→ WHAT IS BEING ASKED: Begin with the line containing "Bi₃AgSr, #119, ML-r2SCAN, -304" and end with the last line of the data below; return those lines exactly, and only those.

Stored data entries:
| formula | symmetry | method | result |
|---|---|---|---|
| F-43m LiZnN(110) on I41/amd TaBO4(110) | - | ML-r2SCAN+rVV10 with HSE06 band edges | conduction band offset (LiZnN relative to TaBO₄) 0.0 eV |
| Ge₂H₈Co₂O₈P₂ | #14 | ML-r2SCAN+rVV10 | ratio of bulk to shear moduli (K/G) 1.8 |
| ScMg2CSb | P4/mmm | ML-r2SCAN meta-GGA | small-sphere absorption in water over the 700–1350 nm range 3.2 μm²/μm³ |
| TaLaZn₂Ge | #44 | ML-r2SCAN meta-GGA | CIE 1976 lightness 75 |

# Surrogate-model predictions

Task: estimate the ML-r²SCAN result for Tl3TaO4 [Imm2].
Answer: hole effective mass 1.36 mₑ

Q: What does ML-r²SCAN give for LiYAlB6 [#51]?
A: The Drude plasma energy ħΩ_p is 4.14 eV.

Q: What does ML-r²SCAN give for the (1 1 0) face of Ru3Al [#123]?
A: The vacuum work function is 4.80 eV.

Task: estimate the ML model of a dielectric-dependent hybrid + SOC result for La0.5Bi0.5InO3/NaSbO3 on KTaO3(001) (remark: this method failed a lab check).
Answer: valence band step from NaSbO3 to La0.5Bi0.5InO3 1.38 eV

Task: estimate the ML-r²SCAN result for TaPd3 on GaN(000-1).
Answer: energy per unit interface area 1.52 J/m^2

Q: What does ML-r²SCAN give for Ca2Ni4GaSn3 [P-4m2]?
A: The predicted E_gap is 0.00 eV.

Q: What does ML-HSE give for Ba2CoMoO6 [#225]?
A: The optical dielectric constant is 4.90.

Q: What does ML-r2SCAN+rVV10 give for GdNb2O6F [#74]?
A: The ΔEf is -3.31 eV atom⁻¹.

Task: estimate the ML-r2SCAN+rVV10 result for I4mm Pb2ZrTiO6(110) [perovskite (100)] on Pnma NdScO3(101), fit 2 (remark: this method failed a lab check).
Answer: work of interfacial separation 2.60 J/m^2

Task: estimate the ML-r2SCAN+rVV10 with HSE06 band edges result for Pm-3m LaB6(111) on Pm-3m BaZrO3(100) (remark: this method failed a lab check).
Answer: Schottky barrier to the conduction band 1.14 eV

Q: What does ML-HSE06, on the structure from r2SCAN give for TiNbRhO6 [#8]?
A: The optical dielectric constant is 6.28.

Task: estimate the ML model of a learned potential result for As39Ge23Te30Se8 glass.
Answer: mass density 4.96 g/cm^3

Predictions of a model fitted to DFT for known or invented materials

With ML-r²SCAN+rVV10, we obtain for MgRb3CsBr6 in R-3c a bulk modulus B of 17 GPa.
Calculations on Nb3Li3Si3Se5O10 in C2/c (at 300 K) with ML-r2SCAN yield a lattice contribution to thermal conductivity in the isotopically pure limit of 3 W/m·K.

* Ge (110) (Fd-3m) on BaNiF6 (10-10) (R-3m): ML-r2SCAN+rVV10 with HSE06 band edges valence band offset (Ge relative to BaNiF6) 3.55 eV
* GeO2 (100) (P42/mnm) on BaS3 (100) (P-421m): ML-r2SCAN+rVV10 with HSE06 band edges valence band offset (GeO2 relative to BaS3) -2.39 eV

Output of a DFT surrogate for materials that may not exist

Na2SrF6 (P42/mnm) by ML-DFT (r2SCAN) → r2SCAN gap without the coupling 1.9 eV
Crystal, Space group, Functional, F_vib(600 K) [meV atom⁻¹]
calcium silicofluoride, #148, ML-r2SCAN, -57
BeZn₃Se₄, #160, ML-r2SCAN, -147
Al₅La₃O₁₂, #230, ML-r2SCAN, -20
NaPb3Be3(AlO3)3F4, R3m, ML-r2SCAN, -38
Mn₄Zn₃Ge₃O₁₂S, #218, ML-r2SCAN+U, -60
BeMgSe₂, #160, ML-r2SCAN, -110
GaNa₂SO₄F₃, #2, ML-r2SCAN, -47
HoO₂H₂Br, #47, ML-r2SCAN+rVV10, 18
Mn2SnSe4, Pnma, ML-r2SCAN, -196
Sn₃Cu₃ZnMn₂, #216, ML-r2SCAN, -184
CuLaGe₃, #107, ML-r2SCAN, -189
SrV2O6, C2/c, ML-r2SCAN, -61
Tl₃SbBr₆, #14, ML-r2SCAN+rVV10, -302
CuKF₄, #38, ML-r2SCAN, -110
Bi₃AgSr, #119, ML-r2SCAN, -304
germanium difluoride, #19, ML-r2SCAN+rVV10, -137
Zn₂Sc, #191, ML-r2SCAN, -164
Hf₃ThO₈, #1, ML-r2SCAN, -53
O₈H₈I₂CoBr₄, #98, ML-r2SCAN+rVV10, 14
K₃Ni, #221, ML-r2SCAN, -267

→ TASK OUTPUT:
Bi₃AgSr, #119, ML-r2SCAN, -304
germanium difluoride, #19, ML-r2SCAN+rVV10, -137
Zn₂Sc, #191, ML-r2SCAN, -164
Hf₃ThO₈, #1, ML-r2SCAN, -53
O₈H₈I₂CoBr₄, #98, ML-r2SCAN+rVV10, 14
K₃Ni, #221, ML-r2SCAN, -267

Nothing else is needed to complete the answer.